# THE PROBLEM
Within the material below, locate the line with "Ru 3.47 -0.264 13.651" and the line with "Ru 11.895 0.349 16.133", then return those two lines and all lines between them, exactly as written.

TASK INPUT below:

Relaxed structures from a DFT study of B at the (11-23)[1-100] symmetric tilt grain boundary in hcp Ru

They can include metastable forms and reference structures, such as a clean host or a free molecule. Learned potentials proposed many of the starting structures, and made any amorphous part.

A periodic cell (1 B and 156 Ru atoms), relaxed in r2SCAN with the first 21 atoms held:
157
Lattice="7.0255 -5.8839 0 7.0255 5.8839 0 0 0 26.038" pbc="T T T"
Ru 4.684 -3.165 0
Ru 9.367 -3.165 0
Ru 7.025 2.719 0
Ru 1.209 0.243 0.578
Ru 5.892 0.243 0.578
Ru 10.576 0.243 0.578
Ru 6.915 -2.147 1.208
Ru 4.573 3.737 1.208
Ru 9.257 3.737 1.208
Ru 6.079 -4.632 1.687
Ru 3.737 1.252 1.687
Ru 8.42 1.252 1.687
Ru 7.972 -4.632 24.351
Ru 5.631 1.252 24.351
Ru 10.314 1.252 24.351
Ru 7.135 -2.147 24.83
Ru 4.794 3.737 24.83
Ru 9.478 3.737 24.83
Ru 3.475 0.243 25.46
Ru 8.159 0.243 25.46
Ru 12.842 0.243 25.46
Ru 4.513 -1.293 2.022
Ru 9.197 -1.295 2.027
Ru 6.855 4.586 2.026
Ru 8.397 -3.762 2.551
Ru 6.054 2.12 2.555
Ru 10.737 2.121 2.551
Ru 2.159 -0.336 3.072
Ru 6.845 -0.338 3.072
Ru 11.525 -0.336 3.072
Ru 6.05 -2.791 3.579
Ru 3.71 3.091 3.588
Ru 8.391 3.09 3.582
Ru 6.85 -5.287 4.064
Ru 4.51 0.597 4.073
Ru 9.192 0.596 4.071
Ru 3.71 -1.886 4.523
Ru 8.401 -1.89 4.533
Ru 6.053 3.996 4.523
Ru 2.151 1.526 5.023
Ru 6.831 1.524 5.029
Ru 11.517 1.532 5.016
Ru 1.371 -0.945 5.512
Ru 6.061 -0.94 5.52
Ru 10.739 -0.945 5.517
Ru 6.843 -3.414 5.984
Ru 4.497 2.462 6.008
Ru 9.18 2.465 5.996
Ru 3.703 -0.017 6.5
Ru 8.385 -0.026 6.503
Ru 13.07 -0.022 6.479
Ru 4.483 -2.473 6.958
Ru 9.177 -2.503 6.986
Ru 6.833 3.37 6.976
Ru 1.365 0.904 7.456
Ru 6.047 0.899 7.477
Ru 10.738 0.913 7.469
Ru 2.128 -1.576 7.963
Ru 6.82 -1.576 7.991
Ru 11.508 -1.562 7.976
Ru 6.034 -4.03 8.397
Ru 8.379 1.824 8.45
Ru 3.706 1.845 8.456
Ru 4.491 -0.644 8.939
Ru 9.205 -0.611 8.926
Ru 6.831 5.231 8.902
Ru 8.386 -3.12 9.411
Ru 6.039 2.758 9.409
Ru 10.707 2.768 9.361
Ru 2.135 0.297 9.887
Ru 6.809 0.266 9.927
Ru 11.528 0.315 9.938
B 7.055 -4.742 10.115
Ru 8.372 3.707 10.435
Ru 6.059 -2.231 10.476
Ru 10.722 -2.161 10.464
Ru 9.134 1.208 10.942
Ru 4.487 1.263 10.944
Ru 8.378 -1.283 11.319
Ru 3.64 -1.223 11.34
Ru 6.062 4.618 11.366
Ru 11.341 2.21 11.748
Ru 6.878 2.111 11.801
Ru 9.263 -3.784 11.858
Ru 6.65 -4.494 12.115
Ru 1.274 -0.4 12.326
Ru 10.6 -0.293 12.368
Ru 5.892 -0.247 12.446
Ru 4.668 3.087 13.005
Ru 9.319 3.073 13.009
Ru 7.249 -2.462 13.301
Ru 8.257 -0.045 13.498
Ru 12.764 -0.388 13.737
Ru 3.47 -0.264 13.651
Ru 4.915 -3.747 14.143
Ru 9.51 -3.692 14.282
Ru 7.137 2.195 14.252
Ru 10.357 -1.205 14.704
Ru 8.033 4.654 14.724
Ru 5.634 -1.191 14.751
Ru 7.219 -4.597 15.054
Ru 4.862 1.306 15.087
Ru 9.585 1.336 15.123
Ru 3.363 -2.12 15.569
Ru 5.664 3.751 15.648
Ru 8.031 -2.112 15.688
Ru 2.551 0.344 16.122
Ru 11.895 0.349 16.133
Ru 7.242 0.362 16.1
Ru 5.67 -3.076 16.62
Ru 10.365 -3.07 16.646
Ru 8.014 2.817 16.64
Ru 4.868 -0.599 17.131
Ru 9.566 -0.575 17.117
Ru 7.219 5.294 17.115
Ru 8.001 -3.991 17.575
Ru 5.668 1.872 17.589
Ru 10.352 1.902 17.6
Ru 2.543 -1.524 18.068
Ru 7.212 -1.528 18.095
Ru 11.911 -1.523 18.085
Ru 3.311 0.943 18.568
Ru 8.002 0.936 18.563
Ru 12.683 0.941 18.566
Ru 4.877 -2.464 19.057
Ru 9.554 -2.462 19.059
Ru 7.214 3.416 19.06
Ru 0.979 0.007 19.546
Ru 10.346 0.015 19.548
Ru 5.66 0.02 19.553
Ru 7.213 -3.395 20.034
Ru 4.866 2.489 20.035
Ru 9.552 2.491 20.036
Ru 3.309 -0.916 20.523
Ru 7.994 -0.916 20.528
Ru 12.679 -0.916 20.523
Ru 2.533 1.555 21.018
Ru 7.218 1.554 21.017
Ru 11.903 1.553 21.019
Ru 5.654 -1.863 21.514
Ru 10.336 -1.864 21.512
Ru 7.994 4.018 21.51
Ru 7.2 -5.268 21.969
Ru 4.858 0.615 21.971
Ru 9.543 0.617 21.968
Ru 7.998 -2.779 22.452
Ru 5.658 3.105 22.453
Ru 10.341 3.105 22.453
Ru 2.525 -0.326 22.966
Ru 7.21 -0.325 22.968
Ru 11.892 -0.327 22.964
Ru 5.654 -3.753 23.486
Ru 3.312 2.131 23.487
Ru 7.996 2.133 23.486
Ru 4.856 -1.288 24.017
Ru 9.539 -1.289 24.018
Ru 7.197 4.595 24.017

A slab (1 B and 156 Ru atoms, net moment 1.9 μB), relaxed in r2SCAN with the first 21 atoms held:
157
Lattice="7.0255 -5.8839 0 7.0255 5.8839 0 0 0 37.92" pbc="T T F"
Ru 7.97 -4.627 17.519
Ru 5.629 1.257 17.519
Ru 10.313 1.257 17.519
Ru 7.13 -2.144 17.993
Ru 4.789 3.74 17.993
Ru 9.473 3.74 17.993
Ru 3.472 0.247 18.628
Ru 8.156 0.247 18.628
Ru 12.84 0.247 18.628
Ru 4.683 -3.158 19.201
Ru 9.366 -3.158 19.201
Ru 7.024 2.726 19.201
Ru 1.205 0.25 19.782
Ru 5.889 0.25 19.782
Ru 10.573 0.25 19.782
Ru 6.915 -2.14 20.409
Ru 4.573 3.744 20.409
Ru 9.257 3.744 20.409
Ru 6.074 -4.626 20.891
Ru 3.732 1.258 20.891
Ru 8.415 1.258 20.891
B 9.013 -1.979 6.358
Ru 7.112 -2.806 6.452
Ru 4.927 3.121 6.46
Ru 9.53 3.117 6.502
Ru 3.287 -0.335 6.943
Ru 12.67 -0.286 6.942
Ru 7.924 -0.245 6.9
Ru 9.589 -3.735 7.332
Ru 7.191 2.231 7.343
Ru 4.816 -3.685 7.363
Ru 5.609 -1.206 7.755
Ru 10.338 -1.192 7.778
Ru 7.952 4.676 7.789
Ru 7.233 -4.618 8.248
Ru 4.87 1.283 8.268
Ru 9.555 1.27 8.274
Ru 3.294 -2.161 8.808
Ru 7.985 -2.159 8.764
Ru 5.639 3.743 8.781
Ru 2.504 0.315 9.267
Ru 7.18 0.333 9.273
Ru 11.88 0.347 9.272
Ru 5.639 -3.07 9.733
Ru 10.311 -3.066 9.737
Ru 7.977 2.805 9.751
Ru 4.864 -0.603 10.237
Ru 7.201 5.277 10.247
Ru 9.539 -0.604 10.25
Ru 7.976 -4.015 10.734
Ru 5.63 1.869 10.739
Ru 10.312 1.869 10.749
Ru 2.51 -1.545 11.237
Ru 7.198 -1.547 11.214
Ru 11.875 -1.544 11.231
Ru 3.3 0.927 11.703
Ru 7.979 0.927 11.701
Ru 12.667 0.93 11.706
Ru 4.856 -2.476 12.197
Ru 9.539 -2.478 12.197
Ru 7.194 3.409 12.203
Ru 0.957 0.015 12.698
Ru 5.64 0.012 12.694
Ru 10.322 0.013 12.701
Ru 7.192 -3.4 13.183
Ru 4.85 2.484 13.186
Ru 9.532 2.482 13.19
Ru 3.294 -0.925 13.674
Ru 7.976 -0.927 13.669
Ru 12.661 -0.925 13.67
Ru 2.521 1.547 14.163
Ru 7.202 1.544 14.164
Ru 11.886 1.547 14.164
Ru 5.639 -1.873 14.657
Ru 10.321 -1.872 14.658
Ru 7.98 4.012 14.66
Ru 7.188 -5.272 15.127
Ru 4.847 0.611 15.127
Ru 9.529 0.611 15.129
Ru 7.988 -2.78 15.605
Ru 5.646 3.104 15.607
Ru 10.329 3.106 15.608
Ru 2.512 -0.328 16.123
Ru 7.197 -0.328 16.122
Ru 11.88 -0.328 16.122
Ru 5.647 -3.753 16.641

End of TASK INPUT.

# ANSWER SPACE
Ru 3.47 -0.264 13.651
Ru 4.915 -3.747 14.143
Ru 9.51 -3.692 14.282
Ru 7.137 2.195 14.252
Ru 10.357 -1.205 14.704
Ru 8.033 4.654 14.724
Ru 5.634 -1.191 14.751
Ru 7.219 -4.597 15.054
Ru 4.862 1.306 15.087
Ru 9.585 1.336 15.123
Ru 3.363 -2.12 15.569
Ru 5.664 3.751 15.648
Ru 8.031 -2.112 15.688
Ru 2.551 0.344 16.122
Ru 11.895 0.349 16.133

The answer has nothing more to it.